■ **WHAT IS NEEDED**
In the records that follow, the lines from the one containing "S -3.731 -2.323 17.153" to the one containing "B -2.496 -0.435 22.914", inclusive, are to be given again exactly.

■ **PROVIDED ENTRIES**
Relaxed structures: C2/m Pt3Si(110) on I-42d CuBS2(101)

4 cells of Pt3Si(110) on 4 of CuBS2(101), with [1-11] along [010]; the film is strained by +3.2% and −4.4% in the plane and +1.0% along its normal. The learned potential PET-MAD placed the film on the substrate, for up to three pairs of terminations. DFT then relaxed up to 6 Å on each side of the interface, with the rest of the substrate held and the rest of the film rigid, and the same atoms of each slab alone.

The interface (B40Cu40Pt72S80Si24), relaxed in r2SCAN+rVV10:
256
Lattice="-9.9487 0 0 0 -10.2938 0 0 0 48" pbc="T T F"
S -5.622 -5.206 6.956
S -0.648 -5.206 6.956
S -8.109 -0.059 6.956
S -3.135 -0.059 6.956
Cu -7.375 -6.34 7.107
Cu -2.4 -6.34 7.107
Cu -9.862 -1.193 7.107
Cu -4.887 -1.193 7.107
Cu -9.708 -9.085 7.928
Cu -4.734 -9.085 7.928
Cu -7.221 -3.938 7.928
Cu -2.246 -3.938 7.928
S -8.758 -7.156 8.476
S -3.783 -7.156 8.476
S -6.271 -2.009 8.476
S -1.296 -2.009 8.476
B -5.02 -5.646 8.722
B -0.045 -5.646 8.722
B -7.507 -0.499 8.722
B -2.533 -0.499 8.722
S -6.479 -9.219 9.293
S -1.505 -9.219 9.293
S -8.966 -4.072 9.293
S -3.992 -4.072 9.293
B -7.451 -7.633 9.854
B -2.477 -7.633 9.854
B -9.939 -2.486 9.854
B -4.964 -2.486 9.854
S -6.227 -6.168 10.165
S -1.253 -6.168 10.165
S -8.715 -1.021 10.165
S -3.74 -1.021 10.165
Cu -4.987 -9.599 10.936
Cu -0.012 -9.599 10.936
Cu -7.474 -4.452 10.936
Cu -2.5 -4.452 10.936
S -8.434 -8.029 11.48
S -3.46 -8.029 11.48
S -5.947 -2.882 11.48
S -0.973 -2.882 11.48
Cu -4.974 -6.441 12.024
Cu 0 -6.441 12.024
Cu -7.462 -1.294 12.024
Cu -2.487 -1.294 12.024
S -6.218 -9.873 12.798
S -1.244 -9.873 12.798
S -8.705 -4.726 12.798
S -3.731 -4.726 12.798
B -7.462 -8.413 13.113
B -2.487 -8.413 13.113
B -4.974 -3.266 13.113
B 0 -3.266 13.113
S -6.481 -6.826 13.657
S -1.507 -6.826 13.657
S -8.968 -1.679 13.657
S -3.994 -1.679 13.657
B -7.462 -5.239 14.201
B -2.487 -5.239 14.201
B -4.974 -0.092 14.201
B 0 -0.092 14.201
S -8.705 -8.926 14.515
S -3.731 -8.926 14.515
S -6.218 -3.779 14.515
S -1.244 -3.779 14.515
Cu -4.974 -7.211 15.29
Cu 0 -7.211 15.29
Cu -7.462 -2.064 15.29
Cu -2.487 -2.064 15.29
S -8.442 -5.624 15.834
S -3.468 -5.624 15.834
S -5.955 -0.477 15.834
S -0.981 -0.477 15.834
Cu -7.462 -9.184 16.379
Cu -2.487 -9.184 16.379
Cu -4.974 -4.037 16.379
Cu 0 -4.037 16.379
S -6.218 -7.47 17.153
S -1.244 -7.47 17.153
S -8.705 -2.323 17.153
S -3.731 -2.323 17.153
B -7.462 -6.009 17.468
B -2.487 -6.009 17.468
B -4.974 -0.863 17.468
B 0 -0.863 17.468
S -8.968 -9.569 18.012
S -3.994 -9.569 18.012
S -6.481 -4.422 18.012
S -1.507 -4.422 18.012
B -4.974 -7.982 18.556
B 0 -7.982 18.556
B -7.462 -2.835 18.556
B -2.487 -2.835 18.556
S -8.705 -6.522 18.87
S -3.731 -6.522 18.87
S -6.218 -1.375 18.87
S -1.244 -1.375 18.87
Cu -7.462 -9.954 19.645
Cu -2.487 -9.954 19.645
Cu -4.974 -4.808 19.645
Cu 0 -4.808 19.645
S -5.955 -8.367 20.189
S -0.981 -8.367 20.189
S -8.442 -3.22 20.189
S -3.468 -3.22 20.189
Cu -7.462 -6.78 20.734
Cu -2.487 -6.78 20.734
Cu -4.974 -1.633 20.734
Cu 0 -1.633 20.734
S -8.705 -10.213 21.508
S -3.731 -10.213 21.508
S -6.218 -5.066 21.508
S -1.244 -5.066 21.508
B -4.974 -8.753 21.823
B 0 -8.753 21.823
B -7.462 -3.606 21.823
B -2.487 -3.606 21.823
S -8.968 -7.165 22.367
S -3.994 -7.165 22.367
S -6.481 -2.018 22.367
S -1.507 -2.018 22.367
B -4.981 -5.576 22.91
B -0.001 -5.569 22.899
B -7.46 -0.426 22.895
B -2.496 -0.435 22.914
S -6.212 -9.273 23.226
S -8.713 -4.114 23.246
S -3.736 -4.12 23.242
S -1.244 -9.288 23.261
Cu -7.436 -7.545 23.947
Cu -2.483 -7.553 23.985
Cu -9.934 -2.369 24.031
Cu -4.988 -2.407 24.005
S -5.991 -5.94 24.515
S -0.991 -5.942 24.506
S -8.388 -0.768 24.534
S -3.472 -0.822 24.549
Cu -5.031 -9.571 25.106
Cu -2.508 -4.392 25.122
Cu -0.113 -9.602 25.207
Cu -7.57 -4.408 25.176
S -8.773 -7.827 25.722
S -3.81 -7.836 25.788
S -6.264 -2.712 25.843
S -1.257 -2.688 25.873
B -5.004 -6.367 26.129
B -9.947 -6.348 26.104
B -7.363 -1.154 26.16
B -2.476 -1.235 26.164
S -4.006 -4.859 26.749
S -6.448 -9.845 26.823
S -1.606 -9.95 26.906
S -9.031 -4.781 26.88
B -7.583 -8.238 27.145
B -2.638 -8.256 27.223
B -5.026 -3.278 27.186
B -0.004 -3.001 27.31
S -8.786 -1.478 27.332
S -1.356 -6.81 27.382
S -6.43 -6.721 27.415
S -3.809 -1.801 27.445
Si -8.482 -8.586 28.991
Pt -5.337 -4.174 29.119
Pt -6.008 -9.587 29.234
Pt -3.33 -8.316 29.22
Pt -8.899 -5.325 29.227
Pt -0.322 -2.734 29.361
Pt -8.599 -0.556 29.447
Pt -1.474 -0.146 29.377
Pt -0.65 -7.612 29.476
Pt -5.775 -6.923 29.646
Pt -3.119 -2.6 29.581
Si -3.628 -5.971 29.66
Si -3.954 -0.414 29.657
Pt -1.521 -5.032 29.933
Si -7.599 -3.616 29.897
Pt -6.083 -1.787 30.057
Pt -8.329 -7.382 31.058
Si -1.179 -9.026 31.411
Pt -3.625 -4.572 31.592
Pt -8.499 -2.243 31.649
Pt -3.425 -9.759 31.746
Pt -6.237 -9.028 31.84
Pt -8.974 -9.879 31.905
Pt -4.064 -7.204 31.877
Pt -9.132 -4.882 31.926
Pt -6.359 -4.053 31.947
Si -1.349 -3.765 31.949
Pt -1.304 -1.417 31.887
Si -6.36 -6.355 31.969
Pt -1.291 -6.752 32.08
Pt -4.138 -2.034 32.055
Si -6.447 -1.012 32.229
Pt -9.915 -2.97 33.935
Si -9.883 -0.642 33.922
Si -4.896 -8.308 33.954
Pt -9.86 -8.189 33.963
Pt -7.141 -7.379 33.966
Si -9.847 -5.887 34.024
Pt -4.909 -5.518 33.967
Pt -2.106 -4.814 34.005
Si -4.871 -3.226 34.002
Pt -4.903 -0.311 34.026
Pt -2.084 -9.97 34.108
Pt -7.098 -2.269 34.111
Pt -7.7 -9.952 34.416
Pt -2.726 -7.378 34.416
Pt -7.7 -4.805 34.416
Pt -2.726 -2.231 34.416
Pt -0.134 -9.987 36.135
Pt -5.109 -7.413 36.135
Pt -0.134 -4.84 36.135
Pt -5.109 -2.267 36.135
Pt -5.714 -9.977 36.521
Pt -0.74 -7.404 36.521
Pt -5.714 -4.831 36.521
Pt -0.74 -2.257 36.521
Pt -2.932 -9.263 36.593
Si -7.936 -9 36.604
Pt -7.906 -6.69 36.593
Si -2.961 -6.426 36.604
Pt -2.932 -4.116 36.593
Si -7.936 -3.853 36.604
Pt -7.906 -1.543 36.593
Si -2.961 -1.279 36.604
Pt -6.463 -8.181 38.506
Pt -1.489 -5.608 38.506
Pt -6.463 -3.034 38.506
Pt -1.489 -0.461 38.506
Pt -8.632 -10.038 38.617
Pt -3.658 -7.464 38.617
Pt -8.632 -4.891 38.617
Pt -3.658 -2.317 38.617
Pt -4.452 -10.049 38.885
Pt -9.426 -7.476 38.885
Pt -4.452 -4.902 38.885
Pt -9.426 -2.329 38.885
Si -1.582 -8.514 39.123
Si -6.556 -5.941 39.123
Si -1.582 -3.367 39.123
Si -6.556 -0.794 39.123
Pt -2.697 -9.883 40.975
Pt -9.869 -9.216 41.015
Pt -7.672 -7.309 40.975
Pt -4.894 -6.643 41.015
Pt -2.697 -4.736 40.975
Pt -9.869 -4.069 41.015
Pt -7.672 -2.163 40.975
Pt -4.894 -1.496 41.015
Pt -7.027 -9.867 41.098
Si -4.866 -8.955 41.075
Pt -2.053 -7.294 41.098
Si -9.841 -6.381 41.075
Pt -7.027 -4.72 41.098
Si -4.866 -3.808 41.075
Pt -2.053 -2.147 41.098
Si -9.841 -1.234 41.075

■ **THE ANSWER**
S -3.731 -2.323 17.153
B -7.462 -6.009 17.468
B -2.487 -6.009 17.468
B -4.974 -0.863 17.468
B 0 -0.863 17.468
S -8.968 -9.569 18.012
S -3.994 -9.569 18.012
S -6.481 -4.422 18.012
S -1.507 -4.422 18.012
B -4.974 -7.982 18.556
B 0 -7.982 18.556
B -7.462 -2.835 18.556
B -2.487 -2.835 18.556
S -8.705 -6.522 18.87
S -3.731 -6.522 18.87
S -6.218 -1.375 18.87
S -1.244 -1.375 18.87
Cu -7.462 -9.954 19.645
Cu -2.487 -9.954 19.645
Cu -4.974 -4.808 19.645
Cu 0 -4.808 19.645
S -5.955 -8.367 20.189
S -0.981 -8.367 20.189
S -8.442 -3.22 20.189
S -3.468 -3.22 20.189
Cu -7.462 -6.78 20.734
Cu -2.487 -6.78 20.734
Cu -4.974 -1.633 20.734
Cu 0 -1.633 20.734
S -8.705 -10.213 21.508
S -3.731 -10.213 21.508
S -6.218 -5.066 21.508
S -1.244 -5.066 21.508
B -4.974 -8.753 21.823
B 0 -8.753 21.823
B -7.462 -3.606 21.823
B -2.487 -3.606 21.823
S -8.968 -7.165 22.367
S -3.994 -7.165 22.367
S -6.481 -2.018 22.367
S -1.507 -2.018 22.367
B -4.981 -5.576 22.91
B -0.001 -5.569 22.899
B -7.46 -0.426 22.895
B -2.496 -0.435 22.914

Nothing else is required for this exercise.